• _TASK STATEMENT_:
Could you please output all of the records exactly?

BEGIN THE DATA

Calculated properties

formula  symmetry  case  method  remark  result
Ti₂Ru₃Al₃  P-4m2  -  PBE  -  density of states N(E) averaged over approximately EF ± 0.4 eV 0.611 states/eV per atom
Pb₃ZrTi₂O₉  Pm  iron at the titanium position (6-fold site), 1 of 4 replaced  PBEsol  doubtful  theoretical ε(lowest unoccupied) − ε(highest occupied) 0.533 eV
Al₂GaP₃  Cmc2₁  -  MACE-MPA-0 (machine-learned potential)  -  V/N 20.9 Å³ per atom
SnGe4SiN8  Pm  S substituting for N (site 5 of 8), 12.5% S  r²SCAN  -  a 8.653 Å; b 3.189 Å; cell parameter along the c axis 8.430 Å; average bond length at the dopant site (3 nearest neighbors) 2.373 Å; atomic volume change ΔΩ/Ω0 11.44 %
Cs₂PtI₆  Fm-3m  tellurium at the iodine position, x_Te = 16.7%  TPSS  -  total spin magnetic moment of the cell 1 μ_B; largest local spin magnetic moment μ_spin 0.404 μ_B
ScAlInN₃  Cc  -  MACE-MPA-0 (machine-learned potential)  -  ΔHf -0.99 eV/atom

END THE DATA

• _EXERCISE RESULT_:
Calculated properties

formula  symmetry  case  method  remark  result
Ti₂Ru₃Al₃  P-4m2  -  PBE  -  density of states N(E) averaged over approximately EF ± 0.4 eV 0.611 states/eV per atom
Pb₃ZrTi₂O₉  Pm  iron at the titanium position (6-fold site), 1 of 4 replaced  PBEsol  doubtful  theoretical ε(lowest unoccupied) − ε(highest occupied) 0.533 eV
Al₂GaP₃  Cmc2₁  -  MACE-MPA-0 (machine-learned potential)  -  V/N 20.9 Å³ per atom
SnGe4SiN8  Pm  S substituting for N (site 5 of 8), 12.5% S  r²SCAN  -  a 8.653 Å; b 3.189 Å; cell parameter along the c axis 8.430 Å; average bond length at the dopant site (3 nearest neighbors) 2.373 Å; atomic volume change ΔΩ/Ω0 11.44 %
Cs₂PtI₆  Fm-3m  tellurium at the iodine position, x_Te = 16.7%  TPSS  -  total spin magnetic moment of the cell 1 μ_B; largest local spin magnetic moment μ_spin 0.404 μ_B
ScAlInN₃  Cc  -  MACE-MPA-0 (machine-learned potential)  -  ΔHf -0.99 eV/atom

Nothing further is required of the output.